#### [Assignment]
Return the listing that follows, word for word.

#### [Provided data]
========

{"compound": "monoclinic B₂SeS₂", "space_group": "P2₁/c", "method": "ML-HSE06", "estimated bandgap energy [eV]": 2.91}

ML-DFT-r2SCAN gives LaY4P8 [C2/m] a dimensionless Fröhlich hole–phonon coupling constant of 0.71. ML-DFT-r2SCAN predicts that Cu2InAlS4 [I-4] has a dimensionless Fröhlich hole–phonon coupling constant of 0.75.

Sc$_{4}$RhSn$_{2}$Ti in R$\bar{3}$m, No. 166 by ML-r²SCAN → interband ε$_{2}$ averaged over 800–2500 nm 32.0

========

#### [Worked solution]
{"compound": "monoclinic B₂SeS₂", "space_group": "P2₁/c", "method": "ML-HSE06", "estimated bandgap energy [eV]": 2.91}

ML-DFT-r2SCAN gives LaY4P8 [C2/m] a dimensionless Fröhlich hole–phonon coupling constant of 0.71. ML-DFT-r2SCAN predicts that Cu2InAlS4 [I-4] has a dimensionless Fröhlich hole–phonon coupling constant of 0.75.

Sc$_{4}$RhSn$_{2}$Ti in R$\bar{3}$m, No. 166 by ML-r²SCAN → interband ε$_{2}$ averaged over 800–2500 nm 32.0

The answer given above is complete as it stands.